— EXERCISE DESCRIPTION —
Each line of the entries that mentions the string "this" needs to be reported.

►

DFT results

A surface Hf atom (bonded to 6 O and H; 1.6 Å below the adsorbate-free surface's top heavy atom; one of 2 alike) beside intact adsorbed Si2H6 on hydroxylated monoclinic HfO2(-111), with 2.3 terminal OH and 2.3 bridging OH per nm² (coverage 0.76 per nm²) was studied in PBEsol ΔSCF on r²SCAN+rVV10 geometries (remark: its lab check passed, but had no case like this; less sure for a transition metal in a compound), where its hafnium 4f7/2 core-electron binding energy shift (ΔCEBE) from the same level in the substrate equals 0.01 eV.

A Hf atom (in C6H20Hf2N3O3; bonded to 3 O, and to 2 O of the surface) of the adsorbed product of the step Hf-O-H* + Hf(NMe2)4 → Hf-O-Hf(NMe2)3* + HNMe2 (earlier: HfCl4 binds at O-H and loses Cl as HCl, then H2O replaces the grafted group's Cl with OH, releasing HCl (three times)) on α-cristobalite SiO$_2$ (101) with silanol number α$_{OH}$ = 4.9 nm⁻² (single silanols) (surface coverage 0.61 nm⁻²) was studied in HSE06 ΔSCF on r²SCAN+rVV10 geometries (remark: not checked against measurements; the product may have lower forms; less sure, as electrons probably drifted into a level that the hole pulls down; less sure for a transition metal in a compound), where its Hf 4f7/2 CLS (reference: Hf bonded to 4 N in gas-phase TDMAHf) equals 2.28 eV.

Within HSE06 ΔSCF on r²SCAN+rVV10 geometries, a Hf atom (in Cl3Hf; bonded to 3 Cl, and to 3 F of the surface) of reacted HfCl4 (split into Cl3FHf (with F from the slab, on F) and Cl (on Si)) on F-terminated Si(100)-(2×1) (one F per dimer atom) (surface coverage 0.85 nm⁻²) (remark: not checked against measurements; other products may be lower; less sure for a transition metal in a compound) is found to have a Hf 4f7/2 XPS peak shift in binding energy, referenced to Hf with 4 bonded Cl neighbours in HfCl$_4$ vapour of -0.82 eV.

Calculated properties

r2SCAN+D3(BJ) gives a Ta-for-W substitution (Ta_W) (site 1 of 2) in orthorhombic SnW2MoS8 in Pmm2 (1 in 4) a substitution energy E_sub of -1.27 eV.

Computed values

Compound & Space group & Method & γ$_{RPA}$ [J/m^2] \\
\hline
TlCu$_2$Th$_2$ & Cmmm & RPA on RPBE's orbitals, for r²SCAN's lowest face & 1.27 \\
ZnGeO$_3$ ilmenite & - & RPA on RPBE's orbitals, for r²SCAN's lowest face & 0.60 \\
IrNi$_2$La$_2$ & Immm & RPA on RPBE's orbitals, for r²SCAN+rVV10's lowest face & 1.14 \\
ZrCaN$_2$ & R$\bar{3}$m & RPA on RPBE's orbitals, for r²SCAN's lowest face & 1.19 \\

First-principles data

interstitial H near the interface of amorphous Al2O3 on bixbyite In2O3(001), 7.3 Å into the bixbyite In2O3 from interface 1, bonded to 1 O at charge +1, bonded to 2 In at charge -1 by HSE06 (remark: one site in one model; its depth differs with its charge; this method missed its lab check) → effective correlation energy U (charge 0) -3.15 eV
bulk InP (F-43m) in which 3.7% of the phosphorus sites are occupied by germanium (impurity density 7.3×10²⁰ cm⁻³), periodically arranged neutral impurities, cell dimensions from r2SCAN+rVV10 for the undoped crystal, no spin-orbit interaction by TASK on r2SCAN geometries (remark: not checked against measurements) → Fermi level below the valence band edge (undoped host with as many holes in rigid bands) 0.205 eV, density of states at the Fermi level (undoped host with as many holes in rigid bands) 5.5e+21 per eV per cm³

DFT results

| Compound | Space group | Case | Functional | Volume [Å³/atom] |
|---|---|---|---|---|
| Mo₄Cr₂NbHf | P4/mmm | +2% uniaxial strain along [001] | PBEsol | 15 |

Calculated properties

NbCoPt2 [Pmmn]; DFT (r2SCAN); modulus of rigidity (G): 102 GPa; Young's modulus E: 269 GPa; negative ratio of transverse to axial strain: 0.32; mass density: 15.3 g/cc; hydrostatic bulk modulus: 243 GPa; universal anisotropy: 0.34
SnCa2N2 [Cmce]; DFT (r2SCAN); average Ca Bader charge: 1.46 e; average Sn Bader charge: 0.63 e; average N Bader charge: -1.77 e
Ag2TeO4 [C2/m]; DFT (r2SCAN); electronic density of states at the Fermi level N(E_F): 0.053 per eV per atom
Tl2SbF5 [Cmcm]; r2SCAN+rVV10; average Bader volume of Tl: 26.8 Å³; average Bader volume of Sb: 18.5 Å³; average Bader volume of F: 14.2 Å³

DFT results

KNa2SbSeS3 (Cm) | PBEsol | hole effective mass (harmonic mean over directions): 1.395 mₑ
Tl2Li3I5 (C2/m) | TASK | hole effective mass (harmonic mean over directions): 0.763 mₑ
Sr2Pb4Te5S (C2/m) | LDA | hole effective mass (harmonic mean over directions): 0.174 mₑ
BaSb2O6 (Pbam) | N12 | hole effective mass (harmonic mean over directions): 1.556 mₑ | Voigt–Reuss–Hill shear modulus: 78.01 GPa | aggregate Young's modulus Y (VRH): 196.2 GPa | Poisson's ratio (Hill): 0.258 | aggregate compressional wave velocity VP: 6.041 km/s
Cd3Mg3S2Se4 (P3m1) | vdW-DF3-opt1 | hole effective mass (harmonic mean over directions): 0.450 mₑ
Mg2Cd3S3Se2 (R3m) | PBEsol | hole effective mass (harmonic mean over directions): 0.343 mₑ | Voigt–Reuss–Hill shear modulus: 16.57 GPa | aggregate Young's modulus Y (VRH): 45.18 GPa | c11: 82.41 GPa | c12: 43.69 GPa
Hg2Mg3S4Se (R3m) | mBEEF | hole effective mass (harmonic mean over directions): 0.337 mₑ
In2Al3P5 (I-4m2) | r2SCAN | hole effective mass (harmonic mean over directions): 0.324 mₑ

DFT results

Formula & Space group & Functional & Stiffness coefficient c11 [GPa] & Stiffness coefficient c12 [GPa] & Stiffness coefficient c13 [GPa] & Stiffness coefficient c22 [GPa] & Stiffness coefficient c23 [GPa] & Stiffness coefficient c33 [GPa] \\
\hline
K5BrCl4 & C2/m & r2SCAN+rVV10 & 29.3 & 18.7 & 12.5 & 33.8 & 8.2 & 39.7 \\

{"compound": "CdAl4As4Se", "space_group": "R3m", "system": "Ge substituting for As (site 1 of 4), 1 in 16", "method": "HSE06", "remark": "doubtful: a missing or small moment may come from starting with too little spin, or none", "calculated widest band gap in the vicinity of the Fermi level [eV]": 1.572, "calculated E_LUMO − E_HOMO [eV]": 0.000, "total magnetic moment per cell [μ_B]": 0.000, "highest spin moment of any atom [μ_B]": 0.000}
{"compound": "NbAs2", "space_group": "C2/m", "system": "iron-for-arsenic substitution (8-fold site), 1/24 substitution", "method": "r²SCAN+rVV10", "substitutional energy [eV]": 2.7}
{"compound": "Pb4Se3Te", "space_group": "I4/mmm", "system": "neutral H interstitial, 40-atom cell, from the pure elements", "method": "PET-MAD-S 1.6 (machine-learned potential)", "formation enthalpy [eV]": 1.2}
{"compound": "Al3Ga2PtSc3", "space_group": "P-62m", "system": "zirconium-for-scandium substitution, 1/9 substitution", "method": "r2SCAN", "substitutional energy [eV]": 0.2}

Calculated properties

formula  system  functional  remark  shortest bond length Cl-Pt (to the surface) [Å]  longest bond length Cl-Pt (to the surface) [Å]  height above the adsorbate-free surface's top heavy atom [Å]
uncovered (111) face of platinum  Cl atom (bonded to 3 Pt of the surface) of reacted SiMe3Cl (split into C3H9Si (on Pt) and Cl (on Pt)), adsorbed at a surface density of 0.94 × 10¹⁴ per cm²  r²SCAN+rVV10  other products may be lower  2.47  2.49  1.8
DFT results

polar orthorhombic HfO$_2$ (Pca2$_1$), Ta-for-Hf substitution complexed with a Mg-for-Hf substitution (TaHf–MgHf) by HSE06 (remark: the host may rearrange around Mg_Hf(0)) -> binding energy E$_b$ (energy released on pairing) for neutral pair from neutral constituents 3.85 eV
monoclinic ZrO2 (P21/c), Al on Zr's site next to Mg on Zr's site by PBE0 (remark: the host may rearrange around Al_Zr–Mg_Zr(0)) -> binding energy E$_b$ (energy released on pairing) for Al$_\text{Zr}^{0}$ + Mg$_\text{Zr}^{0}$ → (Al$_\text{Zr}$–Mg$_\text{Zr}$)$^{0}$ 1.17 eV
alpha-quartz SiO2 (P3221), C on Si's site next to interstitial O by HSE06 -> binding energy E$_b$ (energy released on pairing) for Fermi level in the middle of the gap 1.16 eV, binding energy E$_b$ (energy released on pairing) for neutral pair from neutral constituents 1.16 eV
α-Al2O3 (R-3c), F on O's site next to interstitial O by r²SCAN (remark: the host may rearrange around F_O–O_i(+1)) -> binding energy E$_b$ (energy released on pairing) for F$_\text{O}^{+}$ + O$_\text{i}^{0}$ → (F$_\text{O}$–O$_\text{i}$)$^{+}$ 0.39 eV
wurtzite AlN, Sc-for-Al substitution complexed with a Sc-for-Al substitution (ScAl–ScAl) by HSE06 -> binding energy E$_b$ (energy released on pairing) for Fermi level at the valence band maximum -0.01 eV, binding energy E$_b$ (energy released on pairing) for Fermi level in the middle of the gap -0.01 eV, binding energy E$_b$ (energy released on pairing) for Fermi level at the conduction band minimum 0.36 eV, binding energy E$_b$ (energy released on pairing) for neutral pair from neutral constituents -0.01 eV
beta-Ga$_2$O$_3$ (C2/m), Ga-site vacancy complexed with a Be-for-Ga substitution (VGa–BeGa) by HSE06 (remark: Be_Ga–v_Ga(-4) may not be converged; Be_Ga–v_Ga can rearrange into a lower defect; v_Ga can rearrange into a lower defect) -> binding energy E$_b$ (energy released on pairing) for Fermi level at the conduction band minimum -0.86 eV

◄

— REPLY —
A surface Hf atom (bonded to 6 O and H; 1.6 Å below the adsorbate-free surface's top heavy atom; one of 2 alike) beside intact adsorbed Si2H6 on hydroxylated monoclinic HfO2(-111), with 2.3 terminal OH and 2.3 bridging OH per nm² (coverage 0.76 per nm²) was studied in PBEsol ΔSCF on r²SCAN+rVV10 geometries (remark: its lab check passed, but had no case like this; less sure for a transition metal in a compound), where its hafnium 4f7/2 core-electron binding energy shift (ΔCEBE) from the same level in the substrate equals 0.01 eV.
interstitial H near the interface of amorphous Al2O3 on bixbyite In2O3(001), 7.3 Å into the bixbyite In2O3 from interface 1, bonded to 1 O at charge +1, bonded to 2 In at charge -1 by HSE06 (remark: one site in one model; its depth differs with its charge; this method missed its lab check) → effective correlation energy U (charge 0) -3.15 eV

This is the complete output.